• [Exercise brief]:
Below are entries. Reproduce exactly the lines between the line holding "NaCl-type scandium antimonide, -, r²SCAN, -, 0.0" and the line holding "orthorhombic cobalt phosphosulfide, Pbca, r²SCAN, -, 0.0", inclusive, and only those.

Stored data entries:
- - - - - - -

Computed values

Nb2GaAl in P21/m
functional: DFT-r2SCAN
real part ε_1 of the complex permittivity for 633 nm light: 2.9
imaginary part of the dielectric function at 633 nm: 20

Sc6RhZn3 in P21/m
functional: DFT-r2SCAN
cell volume per atom: 19.2 Å³ per atom

ScIrPdGa in I-4m2
functional: DFT-r2SCAN
real part ε_1 of the complex permittivity for 633 nm light: -0.96
imaginary part of the dielectric function at 633 nm: 16

rhombohedral Fe3O2(O2)3 in R-3m
functional: r2SCAN+U
N_3d(E_F) of Fe in states/(eV·Fe atom): 0.019
N_2p(E_F) of O in states/(eV·O atom): 0.071

tetragonal YCuPO in P4/nmm
functional: DFT-r2SCAN
electron occupation of the 2p subshell per oxygen atom: 4.9
centre of gravity of the occupied O 2p states with respect to the Fermi energy: -3.91 eV

monoclinic MoC3OS2Cl7 in Pc
functional: r2SCAN+U+rVV10
EFG V_zz (Mo): 17.6 ×10²¹ V/m²
asymmetry parameter η of the Mo EFG tensor: 0.14
Mo quadrupolar coupling constant C_Q (absolute value): 9.37 MHz
highest ν_NQR(Mo): 2.80 MHz
EFG V_zz (O): -1.49 ×10²¹ V/m²
asymmetry parameter η of the O EFG tensor: 0.43

trigonal Y3PTe2 in P-3m1
functional: DFT-HSE06
calculated band-gap energy (incl. SOC): 0.00 eV

monoclinic Zr8ZnSn2 in C2/m
functional: DFT-r2SCAN
density of states at the Fermi level: 1.12 per eV per atom

monoclinic Mn2P4O13 in C2/c
functional: r2SCAN+U+rVV10
average QTAIM atomic volume of Mn: 8.4 Å3
average QTAIM atomic volume of P: 2.8 Å3
average QTAIM atomic volume of O: 15.4 Å3

Ba2SrSn2 in P4/mbm
functional: DFT-r2SCAN
μ_0M: 0.032 T
spin polarization of the density of states at the Fermi level: 40 %

La4ZrN4 in R-3m
functional: r2SCAN+rVV10
wavelength of the dip in R(λ): 540 nm
reflectance at the dip minimum: 14 %

monoclinic LaHfAuAs3 in P21/m
functional: DFT-r2SCAN
reflectance at 450 nm: 46 %
reflectance at 550 nm: 46 %
reflectance at 633 nm: 41 %
reflectance at 650 nm: 40 %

Simulation summary

La₇AgMn₈O₂₄ (lanthanum silver manganese oxide) (Pm-3m) by r2SCAN+U → average QTAIM charge of Ag 0.69 e, average QTAIM charge of La 2.17 e, average QTAIM charge of Mn 1.86 e, average QTAIM charge of O -1.28 e
Fe₇O₂F₁₄ (P-1) by r2SCAN+U → average QTAIM charge of Fe 1.87 e, average QTAIM charge of O -1.21 e, average QTAIM charge of F -0.76 e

DFT results

Compound, Space group, Method, Remark, Net magnetic moment [μB/atom]
NaCl-type scandium antimonide, -, r²SCAN, -, 0.0
cubic MgSrBaTeO6, F-43m, r2SCANh, -, 0.0
YCrTeO6, P-31c, r²SCAN, -, 0.0
orthorhombic SnCu2Th2, Cmmm, r2SCAN+rVV10, -, 0.0
tetragonal BeCu2GeS4, I-4, r²SCAN, -, 0.0
Rh3Ga, I4/mmm, r²SCAN, -, 0.0
orthorhombic cobalt phosphosulfide, Pbca, r²SCAN, -, 0.0
orthorhombic Ag2Ba2O5, Pna2_1, r2SCAN+U+rVV10, -, 0.0
alpha-aluminum fluoride, R-3c, r²SCAN, -, 0.0
chalcopyrite CdSnAs2, I-42d, r²SCAN, -, 0.0
Zn4CoO5, P3m1, r2SCAN+U, -, 0.0
triclinic copper metavanadate, P-1, HSE, the magnetic order is undecided, 0.1
orthorhombic Pd4Ca3P4, Pmmm, r²SCAN, -, 0.0
AlSiCN, Pmn21, r²SCAN, -, 0.0
tetragonal MoMgSc, P4/nmm, r²SCAN, -, 0.0
barite-type CaSO4, Pnma, r²SCAN, -, 0.0
cubic In4Tm3Li, Im-3m, r²SCAN, 4f moments left out, 0.0
orthorhombic Ga5Co6Cr, Cmmm, r²SCAN, -, 0.0
rhombohedral GaFe9, R-3m, r²SCAN, -, 2.3
CaBi6V4O20, P-1, HSE, -, 0.0
tetragonal Ba5OS4, I4, r²SCAN, -, 0.0
cubic ruthenium tetroxide, -, r2SCAN+rVV10, -, 0.0
Bi2Ge2S5, P-3m1, r2SCAN+D4, -, 0.0
orthorhombic Al2Cu9Y3, Immm, r²SCAN, -, 0.0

compound  space group  system  experiment  functional  calculated E_gap [eV]
C32H34N2O2S2  P-1, triclinic  at 3 gigapascals  -  SCC-DFTB+LJ (tight binding)  1.10
Sc9Al3N2  P-3m1  at 4 GPa  -  hybrid DFT (HSE06)  0.00
CoLiCl3  Cmc2_1, orthorhombic  FM ordering  -  PBE0  4.35
SnSc4Se3  Cmmm, orthorhombic  -  -  WC  0.00
21H-silicon carbide  P3m1, trigonal  +3% (0001) biaxial strain, out-of-plane dimension fixed  unstrained SiC (6H): band gap = 3.02 eV (at low temperature)  AM05  1.40
Fe3MnGe4  R3, rhombohedral  in the unit cell of MnFe3Si4  -  DFT (PBEsol)  0.00
Pt3MoTi4  P4/mmm, tetragonal  -  -  DFT (LDA)  0.00
Cu2ZnSnS4  Pmn21  -  -  CAM-B3LYP  4.18
PbHgSe2  P-4m2, tetragonal  -  -  hybrid DFT (HSE06)  0.76
ZnSnTe2  P6_3mc, hexagonal  -  -  MVS  0.49
HgZnSe2  P-4m2, tetragonal  -  -  r2SCAN50  3.32
AlIrBaO6  P-31m, trigonal  -  -  DFT (PBEsol)  0.00
AlSI  P21/m  -  -  DFT (r2SCAN)  1.86
C3BrN  P2_1/m, monoclinic  -  -  DD-r2SCANH  6.35
InWCl6  F-43m, cubic  -  -  DFT (LDA)  0.00
MnFeSi2  P21  -  -  DFT (r2SCAN)  0.00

Computed values

## Ti2MnGa (space group P4/mmm, #123), (101) surface plane, terminated by Ti over Ga
r2SCAN results
vacuum work function: 3.9 eV

## Ni2TiIn (space group Fm-3m, #225), (100) surface plane, terminated by TiIn over 2 Ni
r2SCAN results
vacuum work function: 4.2 eV

## ScB4 (space group P4/mbm, #127), (100) surface plane, terminated by ScB over B
r2SCAN results
vacuum work function: 4.2 eV

## MnFeSi2 (space group P21, #4), (001) surface plane, terminated by Fe over Si
r2SCAN results
vacuum work function: 4.5 eV

## PrCuCd (space group P-62m, #189), (10-10) surface plane, terminated by PrCuCd over Cd
r2SCAN results
vacuum work function: 3.2 eV

## Mn7Pd9 (space group I4/mmm, #139), (101) surface plane, terminated by half a plane of Mn2Pd2 over 2 Pd
r2SCAN results
vacuum work function: 4.0 eV

## Nb21S8 (space group I4/m, #87), (110) surface plane, terminated by S over Nb and NbS
r2SCAN results
vacuum work function: 4.1 eV

## Sc3AgN (space group I4/mcm, #140), (101) surface plane, terminated by N over Sc
r2SCAN results
vacuum work function: 4.2 eV

## antiperovskite Ni3InN, (111) surface plane, terminated by Ni3In over N
r2SCAN results
vacuum work function: 4.9 eV

## Fe2AuAl3 (space group P4/mmm), (101) surface, ending in half a plane of Al over AuAl
r2SCAN results
vacuum work function: 4.2 eV

## TbCrO4 (space group I41/amd), (110) surface, ending in 2 O over TbCr, pattern: 1 of 2 that end so
r2SCAN results
vacuum work function: 5.0 eV

## lanthanum aluminum germanide (space group I41md, #109), (001) surface plane, terminated by half a plane of La over Ge
r2SCAN results
vacuum work function: 2.6 eV

## Pd2AuBi (space group Fm-3m), (100) surface, ending in half a plane of AuBi over 2 Pd
r2SCAN results
vacuum work function: 4.4 eV

## LaCo2B2 (space group I4/mmm, #139), (101) surface plane, terminated by half a plane of La over Co
r2SCAN results
vacuum work function: 2.6 eV

## Ti4NiC2 (space group Cmcm, #63), (001) surface plane, terminated by TiNi over Ti
r2SCAN results
vacuum work function: 4.2 eV

## Ta2Ge (space group I4/mcm), (110) surface, ending in half a plane of Ge over Ta
r2SCAN results
vacuum work function: 5.1 eV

In4AlP2As3 (010) [Cm, monoclinic], film thickness 6.3 Å / r²SCAN / surface energy σ 0.72 J/m2
TaNbNi2Al4 [Cm], (010) surface, 9.4 Å film / r²SCAN / surface energy σ 1.94 J/m2
In2Al3P3As2 (010) [Imm2, orthorhombic], film thickness 8.1 Å / HSE06 / surface energy σ 0.77 J/m2
CaNiGa4 (001) [Pmma, orthorhombic], film thickness 6.8 Å / BEEF-vdW (remark: doubtful: it includes the strain energy of another functional's geometry) / surface energy σ 0.66 J/m2
Mg4Y3Cu2 (001) [C2/m, monoclinic], film thickness 7.6 Å / MS1 (remark: doubtful: it includes the strain energy of another functional's geometry) / surface energy σ 0.84 J/m2
lacunar spinel V4GeSe8 (001), film thickness 5.0 Å / LDA+SOC (remark: doubtful: it includes the strain energy of another functional's geometry) / surface energy σ 0.49 J/m2
LaIrIn2 [Cmcm], (001) surface, 8.1 Å film / rev-vdW-DF2 (remark: doubtful: it includes the strain energy of another functional's geometry) / surface energy σ 1.20 J/m2
Rb2LaOsO6 [Fm-3m], (110) surface, 12.1 Å film / SCAN+rVV10 (remark: doubtful: it includes the strain energy of another functional's geometry) / surface energy σ 0.97 J/m2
First-principles data

1. amorphous InGaZnO4 with a low mass density of 5.24 g cm⁻³, O atom (bonded to 1 In and 2 Ga; 2.91 Å from the defect) at interstitial H (charge +1; as a hydroxyl; nearest metals Zn at 2.4 Å, In at 2.5 Å, In at 2.7 Å, In at 2.7 Å and Zn at 3.6 Å): r2SCAN meta-GGA (remark: not checked against measurements; a learned potential made the glass; without the cell's charged background, about 0.2 eV higher per unit of positive charge; with the core hole its sign may differ) O 1s binding energy shift in the initial-state approximation, relative to the O mean in the pristine film 0.48 eV, O 1s binding energy shift without final-state effects, relative to the same atom in the absence of the defect 0.01 eV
{"formula": "Mo(CO)2(ads) → Mo(CO)(ads) + CO(ads) on Mo(321)", "xc": "RPBE//rev-vdW-DF2", "remark": "this method puts whole depositions too far uphill", "surface reaction energy ΔE, each adsorbate in its own cell [eV]": 0.34}
{"formula": "the reaction CHC* → CH* + C* on Ru(10-11)", "xc": "rev-vdW-DF2", "remark": "not checked against measurements", "surface reaction energy ΔE, each adsorbate in its own cell [eV]": -1.05}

## FeNi₃Si₈ (Pm3̄m), partner: SrTiO3(001)
r2SCAN+rVV10 with HSE06's edges results
Φ_Bn at the SrTiO₃(001) interface (r2SCAN+rVV10, HSE06 band edges): 0.70 eV
p-type Schottky barrier height on SrTiO₃(001) (r2SCAN+rVV10 with HSE06 band edges): 2.65 eV

## InZr2SbTe2 (P-4m2), partner: SrTiO3(001)
r2SCAN+rVV10 with HSE06's edges results
Φ_Bn at the SrTiO₃(001) interface (r2SCAN+rVV10, HSE06 band edges): 1.68 eV
p-type Schottky barrier height on SrTiO₃(001) (r2SCAN+rVV10 with HSE06 band edges): 1.67 eV

## CoNi₃Si₈ (Pm3̄m)
r2SCAN+rVV10 with HSE06's edges results
Φ_Bn at the SrTiO₃(001) interface (r2SCAN+rVV10, HSE06 band edges): 0.81 eV
p-type Schottky barrier height on SrTiO₃(001) (r2SCAN+rVV10 with HSE06 band edges): 2.54 eV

- - - - - - -

• [Answer box]:
NaCl-type scandium antimonide, -, r²SCAN, -, 0.0
cubic MgSrBaTeO6, F-43m, r2SCANh, -, 0.0
YCrTeO6, P-31c, r²SCAN, -, 0.0
orthorhombic SnCu2Th2, Cmmm, r2SCAN+rVV10, -, 0.0
tetragonal BeCu2GeS4, I-4, r²SCAN, -, 0.0
Rh3Ga, I4/mmm, r²SCAN, -, 0.0
orthorhombic cobalt phosphosulfide, Pbca, r²SCAN, -, 0.0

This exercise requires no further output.